### PROBLEM STATEMENT:
Below are some records. Return exactly the lines from the one containing "Answer: thermodynamic threshold energy at 0 K 10.86" through the one containing "Task: estimate the r²SCAN result for an", both included, and only those.

== DATA RECORDS ==

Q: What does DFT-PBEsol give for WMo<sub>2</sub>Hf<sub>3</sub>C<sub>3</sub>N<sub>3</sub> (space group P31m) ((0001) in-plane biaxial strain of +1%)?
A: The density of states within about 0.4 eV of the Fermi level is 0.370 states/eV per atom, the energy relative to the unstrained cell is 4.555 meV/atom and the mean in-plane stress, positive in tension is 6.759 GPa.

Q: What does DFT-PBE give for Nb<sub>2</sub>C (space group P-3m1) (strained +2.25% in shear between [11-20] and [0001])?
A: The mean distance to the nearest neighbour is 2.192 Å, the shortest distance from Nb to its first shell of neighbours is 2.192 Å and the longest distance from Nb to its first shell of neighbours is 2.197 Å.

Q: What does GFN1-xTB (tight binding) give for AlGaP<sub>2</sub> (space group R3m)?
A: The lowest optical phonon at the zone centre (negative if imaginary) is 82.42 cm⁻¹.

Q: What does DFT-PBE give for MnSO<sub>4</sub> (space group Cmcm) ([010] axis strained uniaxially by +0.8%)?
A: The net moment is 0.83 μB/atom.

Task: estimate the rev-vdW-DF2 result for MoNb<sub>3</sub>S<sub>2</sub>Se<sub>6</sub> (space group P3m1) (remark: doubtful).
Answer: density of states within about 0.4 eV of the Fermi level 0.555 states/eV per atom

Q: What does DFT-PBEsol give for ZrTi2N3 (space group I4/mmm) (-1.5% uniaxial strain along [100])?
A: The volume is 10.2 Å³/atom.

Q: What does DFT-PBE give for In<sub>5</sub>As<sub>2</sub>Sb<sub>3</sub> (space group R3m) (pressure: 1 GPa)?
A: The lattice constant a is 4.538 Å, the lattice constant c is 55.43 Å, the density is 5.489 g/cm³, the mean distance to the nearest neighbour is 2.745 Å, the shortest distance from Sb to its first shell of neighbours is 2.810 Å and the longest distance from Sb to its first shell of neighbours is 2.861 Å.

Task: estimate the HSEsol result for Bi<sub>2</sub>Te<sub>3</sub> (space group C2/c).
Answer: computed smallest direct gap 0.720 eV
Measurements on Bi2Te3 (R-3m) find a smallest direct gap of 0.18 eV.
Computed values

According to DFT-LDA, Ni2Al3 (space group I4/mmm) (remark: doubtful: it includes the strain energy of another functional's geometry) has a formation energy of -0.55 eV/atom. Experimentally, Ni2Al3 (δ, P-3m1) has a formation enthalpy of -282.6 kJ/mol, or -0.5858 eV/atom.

===
== DATA RECORDS ==

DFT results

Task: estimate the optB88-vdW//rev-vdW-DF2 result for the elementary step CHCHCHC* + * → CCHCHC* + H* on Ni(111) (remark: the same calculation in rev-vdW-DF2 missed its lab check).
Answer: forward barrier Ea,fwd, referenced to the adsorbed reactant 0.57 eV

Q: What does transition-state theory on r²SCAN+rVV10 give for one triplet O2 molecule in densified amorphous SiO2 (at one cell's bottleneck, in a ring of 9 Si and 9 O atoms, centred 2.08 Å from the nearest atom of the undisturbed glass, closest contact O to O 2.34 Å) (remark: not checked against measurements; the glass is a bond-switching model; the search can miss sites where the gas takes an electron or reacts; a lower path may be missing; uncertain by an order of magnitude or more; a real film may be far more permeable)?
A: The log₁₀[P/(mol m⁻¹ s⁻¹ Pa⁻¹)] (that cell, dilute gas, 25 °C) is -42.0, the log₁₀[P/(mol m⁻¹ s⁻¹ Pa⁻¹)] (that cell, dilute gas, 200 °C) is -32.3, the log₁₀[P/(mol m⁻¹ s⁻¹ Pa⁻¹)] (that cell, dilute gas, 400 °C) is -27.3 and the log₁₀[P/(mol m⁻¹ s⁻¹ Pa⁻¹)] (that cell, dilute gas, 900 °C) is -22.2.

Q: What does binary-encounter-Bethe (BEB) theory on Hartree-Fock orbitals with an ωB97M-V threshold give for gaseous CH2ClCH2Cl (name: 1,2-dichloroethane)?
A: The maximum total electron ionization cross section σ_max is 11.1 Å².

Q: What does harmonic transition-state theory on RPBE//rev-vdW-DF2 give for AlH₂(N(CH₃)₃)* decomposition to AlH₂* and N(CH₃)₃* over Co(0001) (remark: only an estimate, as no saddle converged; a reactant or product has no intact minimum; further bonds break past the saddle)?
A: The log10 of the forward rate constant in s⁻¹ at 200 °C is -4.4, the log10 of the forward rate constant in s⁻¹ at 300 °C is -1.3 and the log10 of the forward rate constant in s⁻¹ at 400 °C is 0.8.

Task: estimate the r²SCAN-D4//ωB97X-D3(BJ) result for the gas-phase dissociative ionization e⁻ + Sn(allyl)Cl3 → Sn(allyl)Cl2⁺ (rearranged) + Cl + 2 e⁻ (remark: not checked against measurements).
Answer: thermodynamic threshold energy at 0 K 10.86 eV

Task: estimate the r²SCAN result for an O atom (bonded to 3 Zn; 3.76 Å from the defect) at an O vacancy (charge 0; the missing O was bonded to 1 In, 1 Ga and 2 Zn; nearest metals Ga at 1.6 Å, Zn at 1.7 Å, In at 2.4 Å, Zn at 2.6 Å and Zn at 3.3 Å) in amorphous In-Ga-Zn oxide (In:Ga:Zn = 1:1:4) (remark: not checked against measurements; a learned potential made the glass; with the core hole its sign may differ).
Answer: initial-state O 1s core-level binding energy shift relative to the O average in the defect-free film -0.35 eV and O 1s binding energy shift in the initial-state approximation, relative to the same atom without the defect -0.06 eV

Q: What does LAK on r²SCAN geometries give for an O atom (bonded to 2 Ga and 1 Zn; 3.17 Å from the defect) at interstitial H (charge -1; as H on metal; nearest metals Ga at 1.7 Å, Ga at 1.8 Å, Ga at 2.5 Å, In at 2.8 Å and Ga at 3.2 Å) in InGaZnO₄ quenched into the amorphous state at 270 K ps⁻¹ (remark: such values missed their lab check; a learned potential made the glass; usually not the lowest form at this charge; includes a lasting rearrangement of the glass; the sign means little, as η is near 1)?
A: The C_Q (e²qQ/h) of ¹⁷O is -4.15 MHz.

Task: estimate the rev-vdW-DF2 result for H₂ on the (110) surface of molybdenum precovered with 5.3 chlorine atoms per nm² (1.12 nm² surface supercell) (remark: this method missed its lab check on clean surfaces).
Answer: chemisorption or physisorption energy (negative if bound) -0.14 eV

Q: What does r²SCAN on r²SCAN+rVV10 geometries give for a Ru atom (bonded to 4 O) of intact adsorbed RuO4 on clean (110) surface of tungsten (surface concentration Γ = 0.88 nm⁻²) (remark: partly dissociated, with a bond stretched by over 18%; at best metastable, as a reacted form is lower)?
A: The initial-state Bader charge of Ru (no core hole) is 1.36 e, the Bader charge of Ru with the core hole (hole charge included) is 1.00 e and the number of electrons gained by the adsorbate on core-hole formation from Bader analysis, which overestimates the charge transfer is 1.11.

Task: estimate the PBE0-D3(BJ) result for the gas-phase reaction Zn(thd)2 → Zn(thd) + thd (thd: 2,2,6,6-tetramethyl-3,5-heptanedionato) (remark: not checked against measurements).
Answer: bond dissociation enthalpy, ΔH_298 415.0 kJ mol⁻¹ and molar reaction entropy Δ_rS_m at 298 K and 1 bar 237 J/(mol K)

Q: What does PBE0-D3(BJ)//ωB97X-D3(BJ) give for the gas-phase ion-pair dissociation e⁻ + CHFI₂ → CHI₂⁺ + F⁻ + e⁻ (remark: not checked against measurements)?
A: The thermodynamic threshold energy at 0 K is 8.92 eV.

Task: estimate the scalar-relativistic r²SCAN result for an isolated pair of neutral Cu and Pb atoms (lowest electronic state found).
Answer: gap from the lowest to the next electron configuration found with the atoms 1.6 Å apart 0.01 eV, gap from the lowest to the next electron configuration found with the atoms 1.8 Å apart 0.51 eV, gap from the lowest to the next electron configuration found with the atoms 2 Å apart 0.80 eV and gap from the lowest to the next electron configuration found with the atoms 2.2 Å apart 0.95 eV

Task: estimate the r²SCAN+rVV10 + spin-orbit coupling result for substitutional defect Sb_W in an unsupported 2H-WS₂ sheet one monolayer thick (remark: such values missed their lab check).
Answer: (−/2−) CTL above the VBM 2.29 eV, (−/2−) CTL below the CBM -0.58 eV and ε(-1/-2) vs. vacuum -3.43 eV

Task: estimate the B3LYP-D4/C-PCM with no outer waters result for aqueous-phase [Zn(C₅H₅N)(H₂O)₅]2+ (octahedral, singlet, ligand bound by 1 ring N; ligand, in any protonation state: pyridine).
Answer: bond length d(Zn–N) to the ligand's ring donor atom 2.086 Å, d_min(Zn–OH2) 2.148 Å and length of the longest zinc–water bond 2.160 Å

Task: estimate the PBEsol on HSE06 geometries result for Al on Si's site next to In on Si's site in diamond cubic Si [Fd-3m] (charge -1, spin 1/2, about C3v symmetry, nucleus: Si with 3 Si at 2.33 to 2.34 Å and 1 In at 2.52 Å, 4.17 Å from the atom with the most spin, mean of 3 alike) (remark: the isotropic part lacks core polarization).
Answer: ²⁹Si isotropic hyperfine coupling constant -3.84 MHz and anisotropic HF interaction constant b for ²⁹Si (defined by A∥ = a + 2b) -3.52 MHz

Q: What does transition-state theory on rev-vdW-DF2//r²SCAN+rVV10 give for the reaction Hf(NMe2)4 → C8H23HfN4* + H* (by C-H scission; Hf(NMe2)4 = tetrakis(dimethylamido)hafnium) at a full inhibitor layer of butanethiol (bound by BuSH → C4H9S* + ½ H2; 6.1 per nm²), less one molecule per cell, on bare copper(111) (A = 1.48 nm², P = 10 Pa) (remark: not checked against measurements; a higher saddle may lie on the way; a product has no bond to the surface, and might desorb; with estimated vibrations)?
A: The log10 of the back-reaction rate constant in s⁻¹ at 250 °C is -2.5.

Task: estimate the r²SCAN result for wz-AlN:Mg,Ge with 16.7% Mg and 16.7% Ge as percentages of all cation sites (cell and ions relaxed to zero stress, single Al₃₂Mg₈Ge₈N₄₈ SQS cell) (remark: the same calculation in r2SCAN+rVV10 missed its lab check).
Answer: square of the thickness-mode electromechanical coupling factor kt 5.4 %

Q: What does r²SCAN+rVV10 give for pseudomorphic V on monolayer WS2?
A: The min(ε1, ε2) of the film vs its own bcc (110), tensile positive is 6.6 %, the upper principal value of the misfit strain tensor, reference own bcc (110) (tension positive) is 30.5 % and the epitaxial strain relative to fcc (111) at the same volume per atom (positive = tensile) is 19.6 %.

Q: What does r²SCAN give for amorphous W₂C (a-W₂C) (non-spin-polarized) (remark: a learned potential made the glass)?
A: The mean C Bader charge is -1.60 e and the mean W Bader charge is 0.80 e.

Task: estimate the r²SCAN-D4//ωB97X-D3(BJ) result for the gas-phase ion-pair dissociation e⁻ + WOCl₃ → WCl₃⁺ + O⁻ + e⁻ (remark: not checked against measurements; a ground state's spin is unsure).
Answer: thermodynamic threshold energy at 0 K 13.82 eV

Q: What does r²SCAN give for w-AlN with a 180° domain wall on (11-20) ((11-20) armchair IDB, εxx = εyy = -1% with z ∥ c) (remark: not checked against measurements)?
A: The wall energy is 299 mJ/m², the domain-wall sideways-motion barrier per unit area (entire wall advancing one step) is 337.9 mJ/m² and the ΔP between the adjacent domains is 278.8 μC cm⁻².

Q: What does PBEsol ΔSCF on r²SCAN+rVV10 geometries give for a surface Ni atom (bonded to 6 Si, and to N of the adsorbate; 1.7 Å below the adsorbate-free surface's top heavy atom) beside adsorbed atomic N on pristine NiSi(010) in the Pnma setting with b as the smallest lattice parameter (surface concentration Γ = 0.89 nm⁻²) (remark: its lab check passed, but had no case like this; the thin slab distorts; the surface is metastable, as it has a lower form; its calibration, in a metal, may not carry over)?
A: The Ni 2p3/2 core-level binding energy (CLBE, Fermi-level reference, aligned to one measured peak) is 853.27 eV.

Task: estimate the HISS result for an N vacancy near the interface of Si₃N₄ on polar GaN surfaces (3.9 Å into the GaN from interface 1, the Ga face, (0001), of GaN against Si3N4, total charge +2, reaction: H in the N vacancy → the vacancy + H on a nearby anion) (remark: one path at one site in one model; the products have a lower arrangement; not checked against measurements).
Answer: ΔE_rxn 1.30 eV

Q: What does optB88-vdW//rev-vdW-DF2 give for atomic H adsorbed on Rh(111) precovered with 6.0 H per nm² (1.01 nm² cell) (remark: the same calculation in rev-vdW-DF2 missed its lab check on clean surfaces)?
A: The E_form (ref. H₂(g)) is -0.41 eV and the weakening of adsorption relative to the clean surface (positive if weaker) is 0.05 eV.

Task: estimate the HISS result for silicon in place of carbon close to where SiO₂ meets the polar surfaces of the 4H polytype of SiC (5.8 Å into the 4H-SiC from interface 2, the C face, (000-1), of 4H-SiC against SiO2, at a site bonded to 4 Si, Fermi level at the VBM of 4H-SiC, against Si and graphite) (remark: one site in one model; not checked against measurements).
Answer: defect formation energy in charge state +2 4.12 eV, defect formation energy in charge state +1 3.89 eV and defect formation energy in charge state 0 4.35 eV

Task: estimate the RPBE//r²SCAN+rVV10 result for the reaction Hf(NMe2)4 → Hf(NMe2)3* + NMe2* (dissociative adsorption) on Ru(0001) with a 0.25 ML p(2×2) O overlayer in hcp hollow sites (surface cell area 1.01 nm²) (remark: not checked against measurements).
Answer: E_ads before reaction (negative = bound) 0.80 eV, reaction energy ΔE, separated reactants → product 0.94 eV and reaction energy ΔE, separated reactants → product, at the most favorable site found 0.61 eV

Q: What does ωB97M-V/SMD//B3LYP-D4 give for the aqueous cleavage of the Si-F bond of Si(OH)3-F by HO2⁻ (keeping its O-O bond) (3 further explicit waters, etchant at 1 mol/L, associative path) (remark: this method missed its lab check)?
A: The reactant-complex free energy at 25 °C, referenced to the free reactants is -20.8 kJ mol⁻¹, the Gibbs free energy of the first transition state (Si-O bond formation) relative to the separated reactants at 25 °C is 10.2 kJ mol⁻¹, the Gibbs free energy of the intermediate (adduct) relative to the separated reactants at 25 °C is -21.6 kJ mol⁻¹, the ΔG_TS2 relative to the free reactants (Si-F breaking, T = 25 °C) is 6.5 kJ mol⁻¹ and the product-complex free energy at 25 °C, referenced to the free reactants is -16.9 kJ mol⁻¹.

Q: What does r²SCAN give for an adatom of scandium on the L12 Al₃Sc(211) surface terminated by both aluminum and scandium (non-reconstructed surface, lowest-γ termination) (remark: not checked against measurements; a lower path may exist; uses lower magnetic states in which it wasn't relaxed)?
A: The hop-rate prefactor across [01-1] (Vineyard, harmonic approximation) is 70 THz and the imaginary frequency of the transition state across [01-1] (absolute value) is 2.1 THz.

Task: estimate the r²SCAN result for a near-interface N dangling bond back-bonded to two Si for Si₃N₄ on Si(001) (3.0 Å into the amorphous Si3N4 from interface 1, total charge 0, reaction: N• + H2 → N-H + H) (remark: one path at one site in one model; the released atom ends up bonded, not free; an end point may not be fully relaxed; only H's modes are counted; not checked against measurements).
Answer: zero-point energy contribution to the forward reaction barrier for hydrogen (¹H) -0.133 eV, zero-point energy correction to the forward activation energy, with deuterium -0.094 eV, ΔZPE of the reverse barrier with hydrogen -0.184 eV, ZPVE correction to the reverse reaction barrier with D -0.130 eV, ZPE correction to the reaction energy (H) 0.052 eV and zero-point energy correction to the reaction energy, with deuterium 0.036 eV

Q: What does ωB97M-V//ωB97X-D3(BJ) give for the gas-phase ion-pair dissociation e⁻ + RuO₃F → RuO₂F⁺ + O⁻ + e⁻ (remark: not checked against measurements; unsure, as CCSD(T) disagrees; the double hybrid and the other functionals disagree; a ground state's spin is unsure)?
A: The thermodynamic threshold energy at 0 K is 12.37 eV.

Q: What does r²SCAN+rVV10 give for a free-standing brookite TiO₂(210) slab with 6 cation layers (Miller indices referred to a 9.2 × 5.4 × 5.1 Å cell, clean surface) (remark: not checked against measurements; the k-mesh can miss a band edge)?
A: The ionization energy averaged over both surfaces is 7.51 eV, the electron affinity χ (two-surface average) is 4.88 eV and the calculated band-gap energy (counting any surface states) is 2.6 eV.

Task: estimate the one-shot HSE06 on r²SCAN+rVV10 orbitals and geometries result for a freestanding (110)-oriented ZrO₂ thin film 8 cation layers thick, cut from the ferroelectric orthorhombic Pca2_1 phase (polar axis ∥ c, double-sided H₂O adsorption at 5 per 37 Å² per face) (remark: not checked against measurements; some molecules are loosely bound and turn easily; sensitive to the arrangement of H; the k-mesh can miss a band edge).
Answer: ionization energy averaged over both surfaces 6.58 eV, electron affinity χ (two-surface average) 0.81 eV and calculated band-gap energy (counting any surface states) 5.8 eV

===
== DATA RECORDS ==

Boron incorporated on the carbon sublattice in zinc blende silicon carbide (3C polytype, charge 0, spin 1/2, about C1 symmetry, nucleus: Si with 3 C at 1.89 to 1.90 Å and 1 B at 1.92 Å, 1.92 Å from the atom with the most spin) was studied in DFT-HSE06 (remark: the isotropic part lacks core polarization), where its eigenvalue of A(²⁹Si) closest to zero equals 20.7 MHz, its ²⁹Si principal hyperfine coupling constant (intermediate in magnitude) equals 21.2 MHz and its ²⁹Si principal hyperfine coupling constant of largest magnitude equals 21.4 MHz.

===

### PROBLEM SOLUTION:
Answer: thermodynamic threshold energy at 0 K 10.86 eV

Task: estimate the r²SCAN result for an O atom (bonded to 3 Zn; 3.76 Å from the defect) at an O vacancy (charge 0; the missing O was bonded to 1 In, 1 Ga and 2 Zn; nearest metals Ga at 1.6 Å, Zn at 1.7 Å, In at 2.4 Å, Zn at 2.6 Å and Zn at 3.3 Å) in amorphous In-Ga-Zn oxide (In:Ga:Zn = 1:1:4) (remark: not checked against measurements; a learned potential made the glass; with the core hole its sign may differ).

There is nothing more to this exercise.